• Directions for this task: Could you return all of the records exactly as they stand?

[Stored items from a collection]
::::::::

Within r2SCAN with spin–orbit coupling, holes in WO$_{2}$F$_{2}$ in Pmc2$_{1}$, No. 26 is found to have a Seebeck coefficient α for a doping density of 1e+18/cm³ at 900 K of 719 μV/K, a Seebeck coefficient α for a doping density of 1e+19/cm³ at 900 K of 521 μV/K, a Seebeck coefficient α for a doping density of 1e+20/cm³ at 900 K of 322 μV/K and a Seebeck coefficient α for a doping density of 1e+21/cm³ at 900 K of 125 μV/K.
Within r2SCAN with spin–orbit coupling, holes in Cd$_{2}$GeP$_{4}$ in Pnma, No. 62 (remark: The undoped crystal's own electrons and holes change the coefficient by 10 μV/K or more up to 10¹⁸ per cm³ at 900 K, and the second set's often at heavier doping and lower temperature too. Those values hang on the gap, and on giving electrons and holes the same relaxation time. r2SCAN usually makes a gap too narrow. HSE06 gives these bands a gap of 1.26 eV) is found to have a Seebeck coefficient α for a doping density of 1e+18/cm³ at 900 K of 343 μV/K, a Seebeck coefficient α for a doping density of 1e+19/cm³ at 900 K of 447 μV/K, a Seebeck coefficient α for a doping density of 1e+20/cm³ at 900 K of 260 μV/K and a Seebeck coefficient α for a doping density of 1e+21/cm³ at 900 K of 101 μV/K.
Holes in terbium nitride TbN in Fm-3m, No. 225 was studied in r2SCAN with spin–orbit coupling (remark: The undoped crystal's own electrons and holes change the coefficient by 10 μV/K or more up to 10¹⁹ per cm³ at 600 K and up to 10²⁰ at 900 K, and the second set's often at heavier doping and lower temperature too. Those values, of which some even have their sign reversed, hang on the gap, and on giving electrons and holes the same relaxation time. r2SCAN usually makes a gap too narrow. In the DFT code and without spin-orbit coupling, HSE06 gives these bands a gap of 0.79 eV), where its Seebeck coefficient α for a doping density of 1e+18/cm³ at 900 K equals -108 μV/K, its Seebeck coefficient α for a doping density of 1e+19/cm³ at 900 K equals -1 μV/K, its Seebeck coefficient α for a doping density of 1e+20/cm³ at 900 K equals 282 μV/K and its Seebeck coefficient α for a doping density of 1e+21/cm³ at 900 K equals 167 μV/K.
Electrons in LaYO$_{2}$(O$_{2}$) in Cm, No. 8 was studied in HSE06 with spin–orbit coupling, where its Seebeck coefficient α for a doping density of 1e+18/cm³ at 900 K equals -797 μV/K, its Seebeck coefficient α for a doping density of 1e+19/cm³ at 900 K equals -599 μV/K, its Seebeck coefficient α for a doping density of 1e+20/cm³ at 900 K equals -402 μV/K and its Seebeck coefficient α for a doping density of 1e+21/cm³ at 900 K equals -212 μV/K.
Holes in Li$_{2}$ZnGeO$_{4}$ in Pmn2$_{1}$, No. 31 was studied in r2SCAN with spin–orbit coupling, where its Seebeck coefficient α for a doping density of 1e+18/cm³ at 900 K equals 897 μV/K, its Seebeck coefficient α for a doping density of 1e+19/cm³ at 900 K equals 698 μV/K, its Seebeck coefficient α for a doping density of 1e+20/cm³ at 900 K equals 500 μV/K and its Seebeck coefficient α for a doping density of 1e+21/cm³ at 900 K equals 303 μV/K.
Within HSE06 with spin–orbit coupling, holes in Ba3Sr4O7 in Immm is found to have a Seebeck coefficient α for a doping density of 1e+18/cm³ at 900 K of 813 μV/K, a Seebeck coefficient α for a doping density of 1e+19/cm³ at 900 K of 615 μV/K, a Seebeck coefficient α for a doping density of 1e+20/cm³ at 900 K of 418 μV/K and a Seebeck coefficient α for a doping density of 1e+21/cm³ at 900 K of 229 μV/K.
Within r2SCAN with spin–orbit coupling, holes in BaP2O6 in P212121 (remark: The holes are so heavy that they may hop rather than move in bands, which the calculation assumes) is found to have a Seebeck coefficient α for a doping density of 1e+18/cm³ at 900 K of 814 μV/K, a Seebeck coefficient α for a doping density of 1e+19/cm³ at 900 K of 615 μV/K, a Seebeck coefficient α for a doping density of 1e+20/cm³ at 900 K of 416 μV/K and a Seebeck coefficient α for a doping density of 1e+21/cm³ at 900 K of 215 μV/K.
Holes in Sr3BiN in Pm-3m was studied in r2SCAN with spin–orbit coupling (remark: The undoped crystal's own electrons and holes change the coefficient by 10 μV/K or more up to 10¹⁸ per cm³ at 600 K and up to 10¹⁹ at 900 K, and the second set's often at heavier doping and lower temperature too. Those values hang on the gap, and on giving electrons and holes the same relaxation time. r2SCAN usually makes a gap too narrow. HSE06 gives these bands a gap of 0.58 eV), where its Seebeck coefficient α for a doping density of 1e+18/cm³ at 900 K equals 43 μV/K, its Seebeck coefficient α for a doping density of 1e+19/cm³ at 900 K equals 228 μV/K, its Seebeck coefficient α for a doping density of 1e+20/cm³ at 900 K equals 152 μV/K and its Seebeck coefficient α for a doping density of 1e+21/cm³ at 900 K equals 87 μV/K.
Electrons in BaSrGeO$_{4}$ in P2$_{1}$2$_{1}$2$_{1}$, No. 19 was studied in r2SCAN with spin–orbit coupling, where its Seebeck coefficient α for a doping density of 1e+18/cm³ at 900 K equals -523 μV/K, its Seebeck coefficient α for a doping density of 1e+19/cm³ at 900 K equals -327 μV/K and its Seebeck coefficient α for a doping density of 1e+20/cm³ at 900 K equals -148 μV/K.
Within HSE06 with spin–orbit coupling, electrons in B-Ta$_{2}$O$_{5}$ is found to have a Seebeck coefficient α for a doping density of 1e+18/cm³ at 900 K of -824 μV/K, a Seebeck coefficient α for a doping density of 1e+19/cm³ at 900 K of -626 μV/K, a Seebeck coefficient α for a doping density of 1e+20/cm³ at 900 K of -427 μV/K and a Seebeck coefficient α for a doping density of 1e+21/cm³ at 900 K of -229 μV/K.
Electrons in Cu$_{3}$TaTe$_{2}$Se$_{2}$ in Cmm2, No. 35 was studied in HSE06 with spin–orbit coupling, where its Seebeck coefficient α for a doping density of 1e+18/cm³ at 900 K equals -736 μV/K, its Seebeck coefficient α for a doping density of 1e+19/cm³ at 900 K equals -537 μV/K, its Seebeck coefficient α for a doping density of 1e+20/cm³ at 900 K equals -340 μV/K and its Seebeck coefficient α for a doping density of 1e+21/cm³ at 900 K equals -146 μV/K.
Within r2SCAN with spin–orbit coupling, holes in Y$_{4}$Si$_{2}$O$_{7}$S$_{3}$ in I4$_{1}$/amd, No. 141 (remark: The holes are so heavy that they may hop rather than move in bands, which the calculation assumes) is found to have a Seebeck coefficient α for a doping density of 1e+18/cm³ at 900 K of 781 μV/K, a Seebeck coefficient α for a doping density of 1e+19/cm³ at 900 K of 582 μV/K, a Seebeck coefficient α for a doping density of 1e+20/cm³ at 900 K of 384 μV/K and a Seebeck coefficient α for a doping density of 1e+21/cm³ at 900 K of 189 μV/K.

::::::::

• Written answer:
Within r2SCAN with spin–orbit coupling, holes in WO$_{2}$F$_{2}$ in Pmc2$_{1}$, No. 26 is found to have a Seebeck coefficient α for a doping density of 1e+18/cm³ at 900 K of 719 μV/K, a Seebeck coefficient α for a doping density of 1e+19/cm³ at 900 K of 521 μV/K, a Seebeck coefficient α for a doping density of 1e+20/cm³ at 900 K of 322 μV/K and a Seebeck coefficient α for a doping density of 1e+21/cm³ at 900 K of 125 μV/K.
Within r2SCAN with spin–orbit coupling, holes in Cd$_{2}$GeP$_{4}$ in Pnma, No. 62 (remark: The undoped crystal's own electrons and holes change the coefficient by 10 μV/K or more up to 10¹⁸ per cm³ at 900 K, and the second set's often at heavier doping and lower temperature too. Those values hang on the gap, and on giving electrons and holes the same relaxation time. r2SCAN usually makes a gap too narrow. HSE06 gives these bands a gap of 1.26 eV) is found to have a Seebeck coefficient α for a doping density of 1e+18/cm³ at 900 K of 343 μV/K, a Seebeck coefficient α for a doping density of 1e+19/cm³ at 900 K of 447 μV/K, a Seebeck coefficient α for a doping density of 1e+20/cm³ at 900 K of 260 μV/K and a Seebeck coefficient α for a doping density of 1e+21/cm³ at 900 K of 101 μV/K.
Holes in terbium nitride TbN in Fm-3m, No. 225 was studied in r2SCAN with spin–orbit coupling (remark: The undoped crystal's own electrons and holes change the coefficient by 10 μV/K or more up to 10¹⁹ per cm³ at 600 K and up to 10²⁰ at 900 K, and the second set's often at heavier doping and lower temperature too. Those values, of which some even have their sign reversed, hang on the gap, and on giving electrons and holes the same relaxation time. r2SCAN usually makes a gap too narrow. In the DFT code and without spin-orbit coupling, HSE06 gives these bands a gap of 0.79 eV), where its Seebeck coefficient α for a doping density of 1e+18/cm³ at 900 K equals -108 μV/K, its Seebeck coefficient α for a doping density of 1e+19/cm³ at 900 K equals -1 μV/K, its Seebeck coefficient α for a doping density of 1e+20/cm³ at 900 K equals 282 μV/K and its Seebeck coefficient α for a doping density of 1e+21/cm³ at 900 K equals 167 μV/K.
Electrons in LaYO$_{2}$(O$_{2}$) in Cm, No. 8 was studied in HSE06 with spin–orbit coupling, where its Seebeck coefficient α for a doping density of 1e+18/cm³ at 900 K equals -797 μV/K, its Seebeck coefficient α for a doping density of 1e+19/cm³ at 900 K equals -599 μV/K, its Seebeck coefficient α for a doping density of 1e+20/cm³ at 900 K equals -402 μV/K and its Seebeck coefficient α for a doping density of 1e+21/cm³ at 900 K equals -212 μV/K.
Holes in Li$_{2}$ZnGeO$_{4}$ in Pmn2$_{1}$, No. 31 was studied in r2SCAN with spin–orbit coupling, where its Seebeck coefficient α for a doping density of 1e+18/cm³ at 900 K equals 897 μV/K, its Seebeck coefficient α for a doping density of 1e+19/cm³ at 900 K equals 698 μV/K, its Seebeck coefficient α for a doping density of 1e+20/cm³ at 900 K equals 500 μV/K and its Seebeck coefficient α for a doping density of 1e+21/cm³ at 900 K equals 303 μV/K.
Within HSE06 with spin–orbit coupling, holes in Ba3Sr4O7 in Immm is found to have a Seebeck coefficient α for a doping density of 1e+18/cm³ at 900 K of 813 μV/K, a Seebeck coefficient α for a doping density of 1e+19/cm³ at 900 K of 615 μV/K, a Seebeck coefficient α for a doping density of 1e+20/cm³ at 900 K of 418 μV/K and a Seebeck coefficient α for a doping density of 1e+21/cm³ at 900 K of 229 μV/K.
Within r2SCAN with spin–orbit coupling, holes in BaP2O6 in P212121 (remark: The holes are so heavy that they may hop rather than move in bands, which the calculation assumes) is found to have a Seebeck coefficient α for a doping density of 1e+18/cm³ at 900 K of 814 μV/K, a Seebeck coefficient α for a doping density of 1e+19/cm³ at 900 K of 615 μV/K, a Seebeck coefficient α for a doping density of 1e+20/cm³ at 900 K of 416 μV/K and a Seebeck coefficient α for a doping density of 1e+21/cm³ at 900 K of 215 μV/K.
Holes in Sr3BiN in Pm-3m was studied in r2SCAN with spin–orbit coupling (remark: The undoped crystal's own electrons and holes change the coefficient by 10 μV/K or more up to 10¹⁸ per cm³ at 600 K and up to 10¹⁹ at 900 K, and the second set's often at heavier doping and lower temperature too. Those values hang on the gap, and on giving electrons and holes the same relaxation time. r2SCAN usually makes a gap too narrow. HSE06 gives these bands a gap of 0.58 eV), where its Seebeck coefficient α for a doping density of 1e+18/cm³ at 900 K equals 43 μV/K, its Seebeck coefficient α for a doping density of 1e+19/cm³ at 900 K equals 228 μV/K, its Seebeck coefficient α for a doping density of 1e+20/cm³ at 900 K equals 152 μV/K and its Seebeck coefficient α for a doping density of 1e+21/cm³ at 900 K equals 87 μV/K.
Electrons in BaSrGeO$_{4}$ in P2$_{1}$2$_{1}$2$_{1}$, No. 19 was studied in r2SCAN with spin–orbit coupling, where its Seebeck coefficient α for a doping density of 1e+18/cm³ at 900 K equals -523 μV/K, its Seebeck coefficient α for a doping density of 1e+19/cm³ at 900 K equals -327 μV/K and its Seebeck coefficient α for a doping density of 1e+20/cm³ at 900 K equals -148 μV/K.
Within HSE06 with spin–orbit coupling, electrons in B-Ta$_{2}$O$_{5}$ is found to have a Seebeck coefficient α for a doping density of 1e+18/cm³ at 900 K of -824 μV/K, a Seebeck coefficient α for a doping density of 1e+19/cm³ at 900 K of -626 μV/K, a Seebeck coefficient α for a doping density of 1e+20/cm³ at 900 K of -427 μV/K and a Seebeck coefficient α for a doping density of 1e+21/cm³ at 900 K of -229 μV/K.
Electrons in Cu$_{3}$TaTe$_{2}$Se$_{2}$ in Cmm2, No. 35 was studied in HSE06 with spin–orbit coupling, where its Seebeck coefficient α for a doping density of 1e+18/cm³ at 900 K equals -736 μV/K, its Seebeck coefficient α for a doping density of 1e+19/cm³ at 900 K equals -537 μV/K, its Seebeck coefficient α for a doping density of 1e+20/cm³ at 900 K equals -340 μV/K and its Seebeck coefficient α for a doping density of 1e+21/cm³ at 900 K equals -146 μV/K.
Within r2SCAN with spin–orbit coupling, holes in Y$_{4}$Si$_{2}$O$_{7}$S$_{3}$ in I4$_{1}$/amd, No. 141 (remark: The holes are so heavy that they may hop rather than move in bands, which the calculation assumes) is found to have a Seebeck coefficient α for a doping density of 1e+18/cm³ at 900 K of 781 μV/K, a Seebeck coefficient α for a doping density of 1e+19/cm³ at 900 K of 582 μV/K, a Seebeck coefficient α for a doping density of 1e+20/cm³ at 900 K of 384 μV/K and a Seebeck coefficient α for a doping density of 1e+21/cm³ at 900 K of 189 μV/K.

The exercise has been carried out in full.